= What to do =
State the count of lines below in which the word "predicts" appears, and add nothing.

=== Provided data ===

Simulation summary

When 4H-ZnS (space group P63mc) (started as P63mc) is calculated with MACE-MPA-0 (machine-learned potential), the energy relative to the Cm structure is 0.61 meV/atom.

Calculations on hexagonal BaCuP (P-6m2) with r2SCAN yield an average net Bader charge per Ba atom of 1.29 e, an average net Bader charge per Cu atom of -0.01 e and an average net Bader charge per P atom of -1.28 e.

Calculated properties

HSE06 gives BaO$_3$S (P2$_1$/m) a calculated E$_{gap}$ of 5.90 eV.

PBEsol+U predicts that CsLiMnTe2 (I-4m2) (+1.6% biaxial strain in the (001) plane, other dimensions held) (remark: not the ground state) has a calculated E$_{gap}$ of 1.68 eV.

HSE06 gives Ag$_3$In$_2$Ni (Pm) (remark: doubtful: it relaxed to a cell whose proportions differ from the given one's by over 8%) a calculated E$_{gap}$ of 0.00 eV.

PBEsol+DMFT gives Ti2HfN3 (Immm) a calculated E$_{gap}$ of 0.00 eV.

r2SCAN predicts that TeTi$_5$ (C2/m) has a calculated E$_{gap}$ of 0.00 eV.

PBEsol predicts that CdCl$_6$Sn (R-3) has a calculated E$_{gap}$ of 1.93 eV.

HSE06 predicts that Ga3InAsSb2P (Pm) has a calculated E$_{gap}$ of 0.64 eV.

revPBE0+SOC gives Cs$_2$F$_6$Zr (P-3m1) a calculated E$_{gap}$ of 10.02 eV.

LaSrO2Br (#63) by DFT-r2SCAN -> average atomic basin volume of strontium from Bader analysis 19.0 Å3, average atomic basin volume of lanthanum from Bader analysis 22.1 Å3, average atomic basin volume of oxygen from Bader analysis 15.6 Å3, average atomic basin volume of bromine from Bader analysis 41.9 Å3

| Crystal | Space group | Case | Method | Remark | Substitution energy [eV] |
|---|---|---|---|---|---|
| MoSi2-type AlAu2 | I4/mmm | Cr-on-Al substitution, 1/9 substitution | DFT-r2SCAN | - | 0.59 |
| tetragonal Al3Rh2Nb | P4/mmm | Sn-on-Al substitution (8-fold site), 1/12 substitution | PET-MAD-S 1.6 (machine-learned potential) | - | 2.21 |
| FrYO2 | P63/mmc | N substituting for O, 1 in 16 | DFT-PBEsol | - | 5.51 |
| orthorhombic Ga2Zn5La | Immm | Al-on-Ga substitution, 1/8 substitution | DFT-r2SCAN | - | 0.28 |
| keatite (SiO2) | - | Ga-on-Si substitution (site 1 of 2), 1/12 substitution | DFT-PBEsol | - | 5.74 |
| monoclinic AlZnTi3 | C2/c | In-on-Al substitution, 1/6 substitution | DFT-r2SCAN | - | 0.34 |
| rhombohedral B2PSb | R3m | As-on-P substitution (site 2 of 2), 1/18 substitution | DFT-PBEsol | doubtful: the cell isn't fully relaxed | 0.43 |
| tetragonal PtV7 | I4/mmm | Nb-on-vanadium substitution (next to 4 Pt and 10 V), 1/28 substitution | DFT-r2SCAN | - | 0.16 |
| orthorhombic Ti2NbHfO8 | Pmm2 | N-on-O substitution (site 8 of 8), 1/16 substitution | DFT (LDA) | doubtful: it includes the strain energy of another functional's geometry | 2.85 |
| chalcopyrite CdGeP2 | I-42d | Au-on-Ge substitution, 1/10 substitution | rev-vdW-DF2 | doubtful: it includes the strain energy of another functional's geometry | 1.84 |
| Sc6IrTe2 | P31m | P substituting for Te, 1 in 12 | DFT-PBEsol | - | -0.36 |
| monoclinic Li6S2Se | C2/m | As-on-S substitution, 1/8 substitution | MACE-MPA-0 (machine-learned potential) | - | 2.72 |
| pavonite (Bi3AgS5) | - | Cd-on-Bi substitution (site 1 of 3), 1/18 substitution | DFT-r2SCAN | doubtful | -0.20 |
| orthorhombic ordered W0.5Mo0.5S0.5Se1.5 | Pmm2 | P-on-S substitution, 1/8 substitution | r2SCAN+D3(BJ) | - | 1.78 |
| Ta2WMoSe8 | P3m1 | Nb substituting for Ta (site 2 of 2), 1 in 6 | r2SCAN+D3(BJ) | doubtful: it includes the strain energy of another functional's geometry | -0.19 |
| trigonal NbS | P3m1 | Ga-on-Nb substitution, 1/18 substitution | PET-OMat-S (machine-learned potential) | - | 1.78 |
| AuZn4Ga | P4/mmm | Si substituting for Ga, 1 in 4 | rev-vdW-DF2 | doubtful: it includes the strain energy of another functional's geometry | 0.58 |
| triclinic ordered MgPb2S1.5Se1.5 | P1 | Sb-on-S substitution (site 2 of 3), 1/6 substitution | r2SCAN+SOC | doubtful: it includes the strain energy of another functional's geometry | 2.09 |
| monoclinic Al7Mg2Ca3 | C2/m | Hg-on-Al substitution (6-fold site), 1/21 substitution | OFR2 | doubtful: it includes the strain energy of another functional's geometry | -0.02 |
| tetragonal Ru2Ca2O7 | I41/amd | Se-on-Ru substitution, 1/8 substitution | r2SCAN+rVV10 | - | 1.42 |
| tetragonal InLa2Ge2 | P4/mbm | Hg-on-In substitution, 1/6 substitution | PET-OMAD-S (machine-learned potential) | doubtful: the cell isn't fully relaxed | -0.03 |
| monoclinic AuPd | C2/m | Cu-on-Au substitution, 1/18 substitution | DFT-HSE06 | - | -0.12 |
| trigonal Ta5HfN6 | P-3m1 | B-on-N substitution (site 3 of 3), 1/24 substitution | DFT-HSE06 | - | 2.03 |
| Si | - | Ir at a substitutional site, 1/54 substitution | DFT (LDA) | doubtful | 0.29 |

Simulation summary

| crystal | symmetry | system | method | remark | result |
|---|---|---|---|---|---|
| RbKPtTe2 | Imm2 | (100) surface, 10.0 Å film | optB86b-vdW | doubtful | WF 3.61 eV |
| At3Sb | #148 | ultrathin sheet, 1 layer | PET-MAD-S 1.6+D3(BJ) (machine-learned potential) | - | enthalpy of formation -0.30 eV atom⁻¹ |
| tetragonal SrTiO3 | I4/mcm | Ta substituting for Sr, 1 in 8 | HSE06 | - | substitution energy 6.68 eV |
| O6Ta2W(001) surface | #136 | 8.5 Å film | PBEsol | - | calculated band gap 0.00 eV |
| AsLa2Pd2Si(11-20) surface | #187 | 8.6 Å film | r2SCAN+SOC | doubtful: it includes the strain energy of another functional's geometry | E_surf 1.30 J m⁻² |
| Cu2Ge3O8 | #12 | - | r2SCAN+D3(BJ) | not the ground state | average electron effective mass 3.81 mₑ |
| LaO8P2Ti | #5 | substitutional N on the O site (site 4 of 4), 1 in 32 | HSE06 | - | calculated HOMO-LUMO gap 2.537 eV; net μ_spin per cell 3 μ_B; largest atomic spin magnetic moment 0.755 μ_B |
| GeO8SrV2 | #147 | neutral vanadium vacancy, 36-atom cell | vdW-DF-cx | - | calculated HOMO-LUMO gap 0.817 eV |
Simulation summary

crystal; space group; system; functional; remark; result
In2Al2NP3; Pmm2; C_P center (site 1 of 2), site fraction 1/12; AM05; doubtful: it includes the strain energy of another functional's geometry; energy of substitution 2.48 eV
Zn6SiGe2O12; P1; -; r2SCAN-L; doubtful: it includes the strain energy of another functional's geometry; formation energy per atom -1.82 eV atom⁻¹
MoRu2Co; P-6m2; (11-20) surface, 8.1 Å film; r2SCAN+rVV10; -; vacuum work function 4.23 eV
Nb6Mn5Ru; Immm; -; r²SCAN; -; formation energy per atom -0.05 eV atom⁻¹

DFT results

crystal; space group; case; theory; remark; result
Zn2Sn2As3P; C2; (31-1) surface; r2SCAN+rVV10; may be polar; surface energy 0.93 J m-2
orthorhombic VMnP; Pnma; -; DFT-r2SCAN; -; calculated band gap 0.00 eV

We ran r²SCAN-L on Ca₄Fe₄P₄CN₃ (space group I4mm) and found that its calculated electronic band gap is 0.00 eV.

===

= Task answer =
4